Work required: Reproduce every entry exactly as shown.

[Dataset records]
········

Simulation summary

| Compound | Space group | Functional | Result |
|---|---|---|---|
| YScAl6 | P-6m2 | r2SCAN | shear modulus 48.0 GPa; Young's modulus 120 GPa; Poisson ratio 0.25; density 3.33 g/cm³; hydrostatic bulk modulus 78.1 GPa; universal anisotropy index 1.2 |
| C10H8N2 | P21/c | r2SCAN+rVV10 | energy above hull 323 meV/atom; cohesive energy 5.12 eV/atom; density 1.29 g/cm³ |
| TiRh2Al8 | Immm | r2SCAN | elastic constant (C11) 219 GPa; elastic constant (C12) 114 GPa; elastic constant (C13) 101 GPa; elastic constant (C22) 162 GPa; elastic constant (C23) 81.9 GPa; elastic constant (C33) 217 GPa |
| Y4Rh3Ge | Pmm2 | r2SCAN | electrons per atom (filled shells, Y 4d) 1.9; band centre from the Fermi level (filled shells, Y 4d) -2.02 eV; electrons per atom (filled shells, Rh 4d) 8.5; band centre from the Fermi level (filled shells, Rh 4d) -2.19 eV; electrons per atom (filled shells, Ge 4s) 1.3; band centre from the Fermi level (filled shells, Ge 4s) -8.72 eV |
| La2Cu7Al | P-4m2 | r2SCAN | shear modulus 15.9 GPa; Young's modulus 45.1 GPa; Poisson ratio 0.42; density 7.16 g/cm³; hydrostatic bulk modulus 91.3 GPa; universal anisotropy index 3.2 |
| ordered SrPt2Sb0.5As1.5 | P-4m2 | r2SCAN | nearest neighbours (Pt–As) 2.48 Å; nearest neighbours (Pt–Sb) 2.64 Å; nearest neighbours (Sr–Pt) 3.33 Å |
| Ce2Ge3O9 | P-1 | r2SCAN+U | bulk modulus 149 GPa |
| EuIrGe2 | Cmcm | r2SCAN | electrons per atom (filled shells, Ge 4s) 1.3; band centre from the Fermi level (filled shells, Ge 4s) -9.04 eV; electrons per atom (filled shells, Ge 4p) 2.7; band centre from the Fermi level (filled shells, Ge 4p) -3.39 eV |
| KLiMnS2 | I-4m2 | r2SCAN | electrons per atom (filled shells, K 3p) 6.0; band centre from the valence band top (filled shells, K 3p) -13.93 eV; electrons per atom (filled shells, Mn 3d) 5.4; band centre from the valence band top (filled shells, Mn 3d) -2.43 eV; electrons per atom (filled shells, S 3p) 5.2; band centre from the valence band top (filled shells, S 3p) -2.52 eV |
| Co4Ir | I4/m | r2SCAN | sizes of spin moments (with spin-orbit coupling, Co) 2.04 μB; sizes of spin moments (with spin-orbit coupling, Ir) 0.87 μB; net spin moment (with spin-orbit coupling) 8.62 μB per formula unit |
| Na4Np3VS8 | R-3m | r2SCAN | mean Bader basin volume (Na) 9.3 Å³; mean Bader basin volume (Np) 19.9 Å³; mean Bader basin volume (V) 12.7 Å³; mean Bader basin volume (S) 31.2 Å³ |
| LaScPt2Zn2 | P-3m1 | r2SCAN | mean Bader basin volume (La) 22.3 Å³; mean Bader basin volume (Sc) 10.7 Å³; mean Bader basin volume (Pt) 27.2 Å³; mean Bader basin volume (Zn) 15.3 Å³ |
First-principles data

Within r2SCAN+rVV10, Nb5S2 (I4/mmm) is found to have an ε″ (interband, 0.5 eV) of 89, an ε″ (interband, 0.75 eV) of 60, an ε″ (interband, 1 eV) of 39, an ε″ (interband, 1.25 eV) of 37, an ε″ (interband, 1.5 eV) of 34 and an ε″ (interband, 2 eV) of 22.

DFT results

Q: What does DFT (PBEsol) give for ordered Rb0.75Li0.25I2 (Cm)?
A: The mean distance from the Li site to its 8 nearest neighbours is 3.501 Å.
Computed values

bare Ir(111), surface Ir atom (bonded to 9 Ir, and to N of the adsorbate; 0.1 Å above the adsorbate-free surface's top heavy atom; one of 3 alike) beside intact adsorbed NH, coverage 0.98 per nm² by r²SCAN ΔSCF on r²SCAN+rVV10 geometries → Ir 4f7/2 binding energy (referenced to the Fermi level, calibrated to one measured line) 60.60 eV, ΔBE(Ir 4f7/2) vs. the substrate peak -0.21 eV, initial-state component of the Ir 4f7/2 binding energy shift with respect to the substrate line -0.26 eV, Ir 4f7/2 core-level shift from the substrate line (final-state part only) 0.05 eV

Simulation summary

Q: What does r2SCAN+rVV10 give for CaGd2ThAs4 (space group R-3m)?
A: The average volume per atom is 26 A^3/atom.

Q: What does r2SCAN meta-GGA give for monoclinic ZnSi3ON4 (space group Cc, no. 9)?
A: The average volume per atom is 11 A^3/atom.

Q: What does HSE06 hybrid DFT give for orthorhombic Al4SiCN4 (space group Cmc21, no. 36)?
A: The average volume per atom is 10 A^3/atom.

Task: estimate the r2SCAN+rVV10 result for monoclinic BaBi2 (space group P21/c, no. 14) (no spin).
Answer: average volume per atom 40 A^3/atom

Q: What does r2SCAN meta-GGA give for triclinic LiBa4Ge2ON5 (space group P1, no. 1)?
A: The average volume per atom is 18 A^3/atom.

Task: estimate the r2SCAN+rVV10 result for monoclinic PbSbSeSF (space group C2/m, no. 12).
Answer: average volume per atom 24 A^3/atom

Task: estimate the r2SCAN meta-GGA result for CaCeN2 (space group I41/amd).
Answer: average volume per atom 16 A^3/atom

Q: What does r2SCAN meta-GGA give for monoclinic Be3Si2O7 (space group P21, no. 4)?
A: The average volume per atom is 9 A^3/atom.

········

Expected answer:
Simulation summary

| Compound | Space group | Functional | Result |
|---|---|---|---|
| YScAl6 | P-6m2 | r2SCAN | shear modulus 48.0 GPa; Young's modulus 120 GPa; Poisson ratio 0.25; density 3.33 g/cm³; hydrostatic bulk modulus 78.1 GPa; universal anisotropy index 1.2 |
| C10H8N2 | P21/c | r2SCAN+rVV10 | energy above hull 323 meV/atom; cohesive energy 5.12 eV/atom; density 1.29 g/cm³ |
| TiRh2Al8 | Immm | r2SCAN | elastic constant (C11) 219 GPa; elastic constant (C12) 114 GPa; elastic constant (C13) 101 GPa; elastic constant (C22) 162 GPa; elastic constant (C23) 81.9 GPa; elastic constant (C33) 217 GPa |
| Y4Rh3Ge | Pmm2 | r2SCAN | electrons per atom (filled shells, Y 4d) 1.9; band centre from the Fermi level (filled shells, Y 4d) -2.02 eV; electrons per atom (filled shells, Rh 4d) 8.5; band centre from the Fermi level (filled shells, Rh 4d) -2.19 eV; electrons per atom (filled shells, Ge 4s) 1.3; band centre from the Fermi level (filled shells, Ge 4s) -8.72 eV |
| La2Cu7Al | P-4m2 | r2SCAN | shear modulus 15.9 GPa; Young's modulus 45.1 GPa; Poisson ratio 0.42; density 7.16 g/cm³; hydrostatic bulk modulus 91.3 GPa; universal anisotropy index 3.2 |
| ordered SrPt2Sb0.5As1.5 | P-4m2 | r2SCAN | nearest neighbours (Pt–As) 2.48 Å; nearest neighbours (Pt–Sb) 2.64 Å; nearest neighbours (Sr–Pt) 3.33 Å |
| Ce2Ge3O9 | P-1 | r2SCAN+U | bulk modulus 149 GPa |
| EuIrGe2 | Cmcm | r2SCAN | electrons per atom (filled shells, Ge 4s) 1.3; band centre from the Fermi level (filled shells, Ge 4s) -9.04 eV; electrons per atom (filled shells, Ge 4p) 2.7; band centre from the Fermi level (filled shells, Ge 4p) -3.39 eV |
| KLiMnS2 | I-4m2 | r2SCAN | electrons per atom (filled shells, K 3p) 6.0; band centre from the valence band top (filled shells, K 3p) -13.93 eV; electrons per atom (filled shells, Mn 3d) 5.4; band centre from the valence band top (filled shells, Mn 3d) -2.43 eV; electrons per atom (filled shells, S 3p) 5.2; band centre from the valence band top (filled shells, S 3p) -2.52 eV |
| Co4Ir | I4/m | r2SCAN | sizes of spin moments (with spin-orbit coupling, Co) 2.04 μB; sizes of spin moments (with spin-orbit coupling, Ir) 0.87 μB; net spin moment (with spin-orbit coupling) 8.62 μB per formula unit |
| Na4Np3VS8 | R-3m | r2SCAN | mean Bader basin volume (Na) 9.3 Å³; mean Bader basin volume (Np) 19.9 Å³; mean Bader basin volume (V) 12.7 Å³; mean Bader basin volume (S) 31.2 Å³ |
| LaScPt2Zn2 | P-3m1 | r2SCAN | mean Bader basin volume (La) 22.3 Å³; mean Bader basin volume (Sc) 10.7 Å³; mean Bader basin volume (Pt) 27.2 Å³; mean Bader basin volume (Zn) 15.3 Å³ |
First-principles data

Within r2SCAN+rVV10, Nb5S2 (I4/mmm) is found to have an ε″ (interband, 0.5 eV) of 89, an ε″ (interband, 0.75 eV) of 60, an ε″ (interband, 1 eV) of 39, an ε″ (interband, 1.25 eV) of 37, an ε″ (interband, 1.5 eV) of 34 and an ε″ (interband, 2 eV) of 22.

DFT results

Q: What does DFT (PBEsol) give for ordered Rb0.75Li0.25I2 (Cm)?
A: The mean distance from the Li site to its 8 nearest neighbours is 3.501 Å.
Computed values

bare Ir(111), surface Ir atom (bonded to 9 Ir, and to N of the adsorbate; 0.1 Å above the adsorbate-free surface's top heavy atom; one of 3 alike) beside intact adsorbed NH, coverage 0.98 per nm² by r²SCAN ΔSCF on r²SCAN+rVV10 geometries → Ir 4f7/2 binding energy (referenced to the Fermi level, calibrated to one measured line) 60.60 eV, ΔBE(Ir 4f7/2) vs. the substrate peak -0.21 eV, initial-state component of the Ir 4f7/2 binding energy shift with respect to the substrate line -0.26 eV, Ir 4f7/2 core-level shift from the substrate line (final-state part only) 0.05 eV

Simulation summary

Q: What does r2SCAN+rVV10 give for CaGd2ThAs4 (space group R-3m)?
A: The average volume per atom is 26 A^3/atom.

Q: What does r2SCAN meta-GGA give for monoclinic ZnSi3ON4 (space group Cc, no. 9)?
A: The average volume per atom is 11 A^3/atom.

Q: What does HSE06 hybrid DFT give for orthorhombic Al4SiCN4 (space group Cmc21, no. 36)?
A: The average volume per atom is 10 A^3/atom.

Task: estimate the r2SCAN+rVV10 result for monoclinic BaBi2 (space group P21/c, no. 14) (no spin).
Answer: average volume per atom 40 A^3/atom

Q: What does r2SCAN meta-GGA give for triclinic LiBa4Ge2ON5 (space group P1, no. 1)?
A: The average volume per atom is 18 A^3/atom.

Task: estimate the r2SCAN+rVV10 result for monoclinic PbSbSeSF (space group C2/m, no. 12).
Answer: average volume per atom 24 A^3/atom

Task: estimate the r2SCAN meta-GGA result for CaCeN2 (space group I41/amd).
Answer: average volume per atom 16 A^3/atom

Q: What does r2SCAN meta-GGA give for monoclinic Be3Si2O7 (space group P21, no. 4)?
A: The average volume per atom is 9 A^3/atom.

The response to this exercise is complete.